# Activity
A line below contains "O 2.257 5.487 21.055", and a later one contains "Si 6.028 8.15 2.744". Repeat both, with every line between them, exactly.

START Input data

Relaxed structures from a DFT study of Co substituting for Si at the coincidence interface of B20 CoSi(001) with O-terminated α-quartz SiO2(0001)

They can include metastable forms and reference structures, such as a clean host or a free molecule. Learned potentials proposed many of the starting structures, and made any amorphous part.

A periodic cell (Co82O84Si115, net moment 22.4 μB), relaxed in r2SCAN with the first 53 atoms held:
281
Lattice="8.7644 0 0 -4.3822 17.5288 0 0.4487 0.4788 22.386" pbc="T T T"
Si 4.961 2.106 0.055
Si 5.24 7.024 0.192
Co 1.742 8.999 0.379
Si 0.798 11.449 0.407
Si 0.875 2.585 0.453
Si -3.545 15.672 0.505
Si 0.904 15.664 0.513
Co 1.72 0.313 0.612
Co 6.08 4.742 0.554
Co 1.71 4.808 0.555
Si 0.775 6.864 0.585
Co 6.117 9.206 0.722
Co 1.696 13.531 0.729
Co 6.09 0.322 0.773
Co -2.66 13.545 0.801
Si -0.496 4.602 1.247
Si 8.269 0.207 1.279
Si -0.508 8.976 1.32
Si 3.877 13.313 1.329
Si 3.868 0.141 1.441
Co 3.057 2.437 1.383
Si 3.843 4.599 1.356
Co -1.408 6.84 1.446
Co 3.075 6.915 1.446
Si 3.875 9.056 1.356
Co -1.292 11.284 1.366
Si -0.504 13.457 1.439
Co 7.423 2.461 1.516
Co 2.893 11.208 1.535
Co -1.381 15.606 1.588
Co 3.031 15.618 1.562
Si 5.923 9.866 20.24
Si 1.779 1.91 20.289
Si 1.935 6.838 20.293
Si 1.665 12.05 20.29
Si -2.712 14.77 20.303
Si 1.408 17.558 20.334
Si 5.902 5.007 20.362
O 5.599 11.293 20.96
O 2.257 5.487 21.055
O 2.32 0.68 21.152
O 5.605 1.396 21.216
O 0.958 2.953 21.24
O -2.026 13.551 21.185
O 5.63 6.295 21.336
O 5.339 15.816 21.296
O 1.158 16.252 21.252
O 1.503 8 21.426
O 6.083 8.739 21.401
O 1.635 10.843 21.438
O 1.351 13.187 21.415
O 6.093 3.86 21.544
Si -2.283 12.115 22.076
Co 0.825 1.561 2.694
Si 1.702 3.793 2.692
Si 6.041 3.767 2.702
Co 0.804 5.94 2.73
Co 5.182 5.914 2.695
Si 1.687 8.184 2.711
Si 6.028 8.15 2.744
Co 0.749 10.271 2.708
Co 5.188 1.578 2.756
Co 5.187 10.327 2.798
Si -2.75 12.504 2.773
Si 1.651 12.551 2.807
Co 0.8 14.72 2.838
Co 5.154 14.7 2.802
Si -2.725 16.939 2.79
Si 1.69 16.936 2.818
Si -1.343 5.941 3.541
Si 3.055 5.968 3.544
Si -1.372 10.352 3.538
Si 3.037 1.593 3.554
Si 7.446 1.583 3.574
Co -0.404 3.721 3.62
Co 3.919 3.709 3.628
Si 3.032 10.332 3.58

Se -3.992 -9.312 -0.091
Se -4 -5.193 -0.126
Se -7.406 -3.043 0.041
Se -7.371 -6.696 0.361
Sn -10.218 -7.145 0.71
Sn -4.346 -7.258 1.693
Sn -4.385 -3.123 1.676
Se -1.616 -7.17 2.179
Se -1.637 -3.094 2.178
Se -9.934 -9.371 2.371
Sn -7.169 -9.307 2.65
Sn -7.032 -5.073 2.834
Sn -1.276 -9.272 3.917
Sn -1.257 -5.129 3.993
Se -4.025 -9.332 4.311
Se -7.44 -7.331 4.427
Se -1.563 -7.175 6.769

One interstitial Se atom (Se25Sn24, charge -1, atomic moments summing to 0.6 μB), loosely relaxed in r2SCAN+rVV10:
49
Lattice="0 -4.1212 -9.1528 0 -8.2425 9.1528 -11.5269 0 -4.5764" pbc="T T T"
Se -9.831 -5.182 -11.469
Se -4.044 -5.195 -9.275
Se -7.544 -3.385 -8.955
Sn -10.172 -7.213 -8.616
Sn -10.354 -3.223 -8.587
Sn -4.348 -3.152 -7.372
Se -1.621 -3.122 -7.026
Se -9.879 -5.183 -6.784
Se -9.821 -9.165 -6.723
Sn -7.101 -5.062 -6.429
Sn -1.368 -5.158 -5.194
Se -4.069 -5.171 -4.824
Se -3.896 -9.3 -4.704
Se -7.481 -7.016 -4.649
Se -7.442 -3.032 -4.591
Sn -10.115 -11.461 -4.22
Sn -10.154 -7.155 -4.151
Sn -10.167 -3.135 -4.095
Sn -4.379 -3.133 -3.026
Sn -4.425 -11.345 -2.834
Sn -4.343 -7.256 -2.806
Se -6.344 -9.265 -2.713
Se -10.109 -9.313 -2.415
Se -1.521 -7.248 -2.356
Se -1.657 -3.102 -2.404
Se -9.8 -5.146 -2.264
Sn -7.07 -5.083 -1.752
Sn -7.101 -1.03 -1.809
Sn -7.962 -9.212 -0.837
Sn -1.306 -5.162 -0.587
Sn -1.339 -1.011 -0.583
Sn -1.301 -9.262 -0.489
Se -3.994 -9.314 -0.081
Se -4.024 -5.209 -0.125
Se -7.402 -3.038 0.045
Se -7.477 -6.819 0.302
Sn -10.36 -7.089 0.707
Sn -4.34 -7.262 1.709
Sn -4.38 -3.132 1.667
Se -1.622 -7.185 2.192
Se -1.639 -3.089 2.164
Se -9.873 -9.332 2.258
Sn -7.109 -9.305 2.692
Sn -7.079 -5.075 2.794
Sn -1.326 -9.284 3.937
Sn -1.259 -5.12 3.973
Se -4.055 -9.35 4.32
Se -7.441 -7.309 4.433
Se -1.533 -7.172 6.799

One interstitial Sn atom (Se24Sn25, charge +4), loosely relaxed in r2SCAN+rVV10:
49
Lattice="0 -4.1212 -9.1528 0 -8.2425 9.1528 -11.5269 0 -4.5764" pbc="T T T"
Se -9.871 -5.358 -11.218
Sn -7.147 -4.954 -10.956
Se -4.096 -5.21 -9.275
Se -7.482 -3.026 -9.004
Sn -10.171 -7.194 -8.6
Sn -10.247 -3.088 -8.562
Sn -4.467 -3.178 -7.445
Se -9.89 -5.143 -6.79
Se -1.713 -3.119 -6.822
Se -10.017 -9.327 -6.732
Sn -7.203 -4.913 -6.509
Sn -1.385 -5.178 -5.005
Se -4.055 -9.322 -4.692
Se -7.216 -7.106 -4.721
Se -4.093 -5.219 -4.734
Se -7.41 -3.018 -4.554
Sn -8.627 -9.291 -4.508
Sn -10.121 -3.147 -4.086
Sn -10.97 -7.003 -3.669
Sn -10.846 -11.636 -3.626
Sn -4.422 -7.251 -2.93
Sn -4.494 -3.162 -2.927
Se -1.695 -7.212 -2.415
Se -1.692 -3.089 -2.4
Se -9.897 -9.234 -2.219
Se -9.86 -5.09 -2.164
Sn -7.121 -5.129 -1.765
Sn -6.686 -9.169 -1.424
Sn -1.266 -9.294 -0.732
Sn -1.382 -5.122 -0.658
Sn -1.407 -1.045 -0.64
Se -4.031 -5.212 -0.166
Se -4.09 -9.383 -0.111
Se -7.456 -3.11 0.141
Se -7.385 -7.095 0.165
Sn -10.104 -7.318 0.572
Sn -4.086 -3.103 1.603
Sn -4.461 -7.309 1.659
Sn -6.495 -4.614 2.303
Se -1.56 -3.095 2.259
Se -9.88 -9.277 2.422
Se -1.729 -7.21 2.399
Sn -7.183 -9.191 2.82
Sn -1.321 -9.292 4.146
Sn -1.349 -5.099 4.184
Se -4.03 -9.357 4.416
Se -7.322 -7.359 4.881
Sn -4.406 -7.286 6.187
Se -1.666 -7.265 6.691

One interstitial Sn atom (Se24Sn25, charge +2), loosely relaxed in r2SCAN+rVV10:
49
Lattice="0 -4.1212 -9.1528 0 -8.2425 9.1528 -11.5269 0 -4.5764" pbc="T T T"
Se -9.89 -5.206 -11.364
Se -4.033 -5.227 -9.305
Se -7.505 -3.206 -8.94
Sn -10.251 -7.136 -8.62
Sn -10.315 -3.146 -8.605
Sn -4.397 -3.181 -7.496
Se -1.688 -3.074 -6.952
Se -10.003 -9.204 -6.801
Se -9.848 -5.138 -6.787
Sn -7.087 -4.992 -6.375
Sn -1.37 -5.119 -5.139
Se -3.651 -9.303 -4.681
Se -7.644 -7.02 -4.585
Se -4.067 -5.215 -4.646
Se -7.45 -3.033 -4.494
Sn -10.181 -3.121 -4.108
Sn -10.332 -11.388 -3.955
Sn -10.313 -7.253 -3.981
Sn -6.235 -9.275 -3.912
Sn -4.357 -3.154 -2.827
Sn -4.171 -7.165 -2.743
Se -1.559 -7.197 -2.277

END Input data

# Result
O 2.257 5.487 21.055
O 2.32 0.68 21.152
O 5.605 1.396 21.216
O 0.958 2.953 21.24
O -2.026 13.551 21.185
O 5.63 6.295 21.336
O 5.339 15.816 21.296
O 1.158 16.252 21.252
O 1.503 8 21.426
O 6.083 8.739 21.401
O 1.635 10.843 21.438
O 1.351 13.187 21.415
O 6.093 3.86 21.544
Si -2.283 12.115 22.076
Co 0.825 1.561 2.694
Si 1.702 3.793 2.692
Si 6.041 3.767 2.702
Co 0.804 5.94 2.73
Co 5.182 5.914 2.695
Si 1.687 8.184 2.711
Si 6.028 8.15 2.744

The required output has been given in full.